WHAT YOU NEED TO DO: Print nothing but the lines below starting at the line that holds "At the ML-r²SCAN level, the" and ending at the line that holds "Properties predicted by", including both, each exactly as written.

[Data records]
┌────────
- In0.9375Al0.0625As0.75P0.25/Al0.375Ga0.625As0.375Sb0.625, pseudomorphic on InP(001): ML-HSE06 + SOC (remark: this method failed a lab check) CBM of the second layer relative to the first layer 0.88 eV
- TiTaNb (space group Fmm2): ML-r²SCAN ħω_p 5.32 eV
- (101) CaYSn2Bi2Pd4 surface (space group I4/mmm): ML-r²SCAN E_vac − E_F 4.01 eV
- (100) Co3Zn3C surface (space group Fd-3m): ML-r²SCAN E_vac − E_F 4.41 eV
- Sc8CoCu3 (space group P4/mmm): ML-r²SCAN shear modulus G 43.8 GPa
- monolayer HfSe2 on Cu(110): ML-r2SCAN+rVV10 unrelaxed separation energy per unit area 1.00 J m⁻²
- cerium(111) in contact with calcium fluoride (111) (fluorite type): ML-r2SCAN+rVV10 with HSE06 band edges n-type SBH 2.20 eV
- K2Li2Ta3WO12 (space group C2): ML-r²SCAN intrinsic resistivity at 300 K 56 μΩ cm
- KBiTe2O8 (space group C2/c): ML-HSE06 ε_∞ 3.90
- TiNb3O6(10-11) grown on Ga7Te10(01-12): ML-r2SCAN+rVV10 (remark: this method failed a lab check) interfacial work of separation 0.84 J m⁻²
- GdNbO3 (space group P21): ML-r²SCAN estimated E_gap 1.57 eV
- La3Mo4O16F (space group P-1), Sr atom occupying a La lattice site, optimal growth conditions for forming the defect: ML-r2SCAN with HSE06 band edges (remark: further charges may be stable) defect formation enthalpy with the Fermi energy at midgap 0.74 eV
- Pb2TmSbO6 (space group C2/c), 300 K: ML-r²SCAN κ_L (isotopically pure) 1.41 W m-1 K-1
- (01-13) Fr2Ag surface (space group P-3m1): ML-r2SCAN+rVV10 E_vac − E_F 1.95 eV
- largely disordered CdRh/a-HfSiO4: ML-r²SCAN (remark: a learned potential made the glass) unrelaxed interfacial separation energy per unit area 0.91 J m⁻²
- glassy (Ta2O5)0.242(SrO)0.435(SiO2)0.323: ML-r2SCAN+rVV10 (remark: a learned potential made the glass) ΔE_f -3.17 eV/atom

Formula & Space group & Method & Optical absorption per unit volume of a small spherical particle in water between 700 and 1350 nm [μm²/μm³] \\
\hline
Sr2PdAl3Sn4 & P-4m2 & ML-DFT-r2SCAN & 5.3 \\
hexagonal TmFe₃B₂ & P6/mmm & ML-DFT-r2SCAN & 4.9 \\
hexagonal Sc₃Cu₂CoAl₃ & P6̄2m & ML-DFT-r2SCAN & 6.1 \\
Ir2TaIn & I4/mmm & ML-DFT-r2SCAN & 3.7 \\
tetragonal ordered SrRu₂Ga₀.₅Al₁.₅ & P4̄m2 & ML-DFT-r2SCAN & 5.1 \\
Th5CSb3 & P63/mcm & ML-DFT-r2SCAN & 6.5 \\
orthorhombic V₂Pt₃Zr & Cmmm & ML-DFT-r2SCAN & 4.0 \\
cubic Zr₄IrY₁₂ & Im3̄m & ML-DFT-r2SCAN & 5.7 \\
orthorhombic Ta₄Cr₃Al & Pmmm & ML-DFT-r2SCAN & 3.7 \\
hexagonal ZrZn₂ & P6/mmm & ML-DFT-r2SCAN & 5.9 \\
ZrNi2P2 & I4/mmm & ML-DFT-r2SCAN & 5.1 \\
Y2NiRu & P4/mmm & ML-DFT-r2SCAN & 5.9 \\
orthorhombic Hf₂₀Ni₁₈AgPd₃Au₆ & Immm & ML-DFT-r2SCAN & 5.8 \\
monoclinic HfSc₂Nb₂Al₄C₈ & P2₁/c & ML-DFT-r2SCAN & 5.2 \\
YIr2Ge2 & I4/mmm & ML-DFT-r2SCAN & 5.9 \\
tetragonal NdGa₆ & P4/nbm & ML-DFT-r2SCAN & 2.8 \\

Predictions of a model fitted to DFT for real and hypothetical materials (not calculations).

formula; symmetry; theory; ion-clamped dielectric constant
Ag6NaPo2F15; Fdd2; ML-HSE; 2.8
Hf2Al2TeS4O4; P21/c; ML-r2SCAN and r2SCAN+rVV10; 6.1
Ba7HfAl6O18; R-3; ML-r²SCAN; 3.3
BeCdSe2; Pna2_1; ML-r²SCAN; 6.1
Li4Sr3W2N6; C2/m; ML-r²SCAN; 6.3
LaGdDyLuO6; Pc; ML-HSEsol; 4.0
NbTaF10; P-1; ML-r2SCAN and r2SCAN+rVV10; 2.3
Zr2Y3RbO9; P2_1/m; ML-r²SCAN; 3.9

The (031) surface of Co2RuB2 [Pnnm] was studied in ML-r²SCAN, where its electron work function equals 5.04 eV.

Values estimated by a neural network for real and hypothetical materials

At the ML-r²SCAN level, Na5Li3Br8 [R-3m, rhombohedral] shows a clamped-ion permittivity ε∞ computed with the r2SCAN functional of 2.90.
At the ML-HSE06 level, an iodine atom occupying a selenium lattice site in RuPSe [P21/c, monoclinic] (remark: further charges may be stable) shows a charge-state transition level (0/-) referenced to the VBM of 0.68 eV.
According to ML-r²SCAN, the α-Ga2O3 (0001)/HfC interface has an interfacial energy σ of -2.76 J m-2.
At the ML-r2SCAN+rVV10 with HSE06 band edges level, monolayer BiOI on TiSe2 (remark: this method failed a lab check) shows an electron Schottky barrier of 0.63 eV.
At the ML-r²SCAN level, amorphous Al0.71Si0.16Sr0.13O1.51 (remark: a learned potential made the glass) shows an estimated E_gap (incl. tail states) of 4.19 eV.
According to ML-r²SCAN, a (110)-oriented surface of Cs2Ba2Ca3H12 [I213, cubic] has an IP of 4.50 eV.
At the ML-r²SCAN level, the (001) surface of TiGe2 [Fddd] shows a vacuum work function of 4.09 eV.
According to ML-r²SCAN, the AlN (000-1)/RuAl interface has an interfacial energy σ of 2.61 J m-2.
According to ML-r²SCAN, a (100)-oriented surface of B1 NdP has a vacuum work function of 3.98 eV.
According to ML-HSE06, NaB3SeO7 [P1, triclinic] has an estimated energy band gap of 6.21 eV.
At the ML-r²SCAN level, Nb2TiTeO6 [R3] shows a clamped-ion permittivity ε∞ computed with the r2SCAN functional of 7.93.
At the ML-r²SCAN level, K4YScSi6Te12O12 [P1] shows a formation energy per atom of -1.90 eV atom⁻¹.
Properties predicted by machine learning for possibly hypothetical materials (not calculations)

With ML-r2SCAN+rVV10 with HSE06 band edges, we obtain for an orthorhombic La₄O₄Se₃(110)/cubic AlAs(110) heterostructure a valence band offset ΔEv (positive if lower in AlAs) of -0.78 eV.
Calculations on P63mc GaN(10-10) on Pnma BiF3(101) with ML-r2SCAN+rVV10 with HSE06 band edges yield a valence band offset ΔEv (positive if lower in BiF₃) of 2.51 eV.
With ML-r2SCAN+rVV10 with HSE06 band edges, we obtain for Pnma YF3(010) on Fddd Sc2Te3(001) a valence band offset ΔEv (positive if lower in Sc₂Te₃) of -6.69 eV.
Calculations on a tetragonal BaO₂(001)/hexagonal K₃P(0001) heterostructure with ML-r2SCAN+rVV10 with HSE06 band edges yield a valence band offset ΔEv (positive if lower in K₃P) of -2.62 eV.
With ML-r2SCAN+rVV10 with HSE06 band edges, we obtain for P4/nmm LaCuOS(001) on Fd-3m Ge(110) a valence band offset ΔEv (positive if lower in Ge) of -0.83 eV.
With ML-r2SCAN+rVV10 with HSE06 band edges, we obtain for I41/a SrZnF4(001) on I-42d ZnSiAs2(100) a valence band offset ΔEv (positive if lower in ZnSiAs₂) of -5.31 eV.
Calculations on a tetragonal ZnSiAs₂(110)/cubic Li₂Te(111) heterostructure with ML-r2SCAN+rVV10 with HSE06 band edges yield a valence band offset ΔEv (positive if lower in Li₂Te) of 0.07 eV.
With ML-r2SCAN+rVV10 with HSE06 band edges, we obtain for Fm-3m NaCl(100) on Pnnm CoP2(101) a valence band offset ΔEv (positive if lower in CoP₂) of -2.45 eV.
With ML-r2SCAN+rVV10 with HSE06 band edges, we obtain for a cubic YPtSb(110)/monoclinic BiVO₄(111̄) heterostructure a valence band offset ΔEv (positive if lower in BiVO₄) of 3.10 eV.
With ML-r2SCAN+rVV10 with HSE06 band edges, we obtain for a cubic CdTe(110)/hexagonal WS₂(0001) heterostructure a valence band offset ΔEv (positive if lower in WS₂) of -0.05 eV.
Calculations on a rhombohedral LiCoO₂(0001)/cubic GeTe(110) heterostructure, fit 2 with ML-r2SCAN+rVV10 with HSE06 band edges yield a valence band offset ΔEv (positive if lower in GeTe) of -1.42 eV.
Calculations on a rhombohedral KPrS₂(0001)/orthorhombic PdF₄(110) heterostructure with ML-r2SCAN+rVV10 with HSE06 band edges (remark: 4f levels left out) yield a valence band offset ΔEv (positive if lower in PdF₄) of 1.69 eV.
With ML-r2SCAN+rVV10 with HSE06 band edges, we obtain for a hexagonal CdSe(0001)A/orthorhombic BaSi₂O₅(100) heterostructure a valence band offset ΔEv (positive if lower in BaSi₂O₅) of 2.30 eV.
With ML-r2SCAN+rVV10 with HSE06 band edges, we obtain for an orthorhombic CaPtO₃(011)/monoclinic Ga₂Se₃(010) heterostructure, fit 2 a valence band offset ΔEv (positive if lower in Ga₂Se₃) of -0.76 eV.
Calculations on a cubic CdF₂(110)/orthorhombic Ba₂ZnAs₂(010) heterostructure with ML-r2SCAN+rVV10 with HSE06 band edges yield a valence band offset ΔEv (positive if lower in Ba₂ZnAs₂) of -4.92 eV.
Calculations on a cubic RbI(110)/triclinic Mg₂V₂O₇(001) heterostructure with ML-r2SCAN+rVV10 with HSE06 band edges yield a valence band offset ΔEv (positive if lower in Mg₂V₂O₇) of 1.86 eV.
└────────
EXERCISE ANSWER:
At the ML-r²SCAN level, the (001) surface of TiGe2 [Fddd] shows a vacuum work function of 4.09 eV.
According to ML-r²SCAN, the AlN (000-1)/RuAl interface has an interfacial energy σ of 2.61 J m-2.
According to ML-r²SCAN, a (100)-oriented surface of B1 NdP has a vacuum work function of 3.98 eV.
According to ML-HSE06, NaB3SeO7 [P1, triclinic] has an estimated energy band gap of 6.21 eV.
At the ML-r²SCAN level, Nb2TiTeO6 [R3] shows a clamped-ion permittivity ε∞ computed with the r2SCAN functional of 7.93.
At the ML-r²SCAN level, K4YScSi6Te12O12 [P1] shows a formation energy per atom of -1.90 eV atom⁻¹.
Properties predicted by machine learning for possibly hypothetical materials (not calculations)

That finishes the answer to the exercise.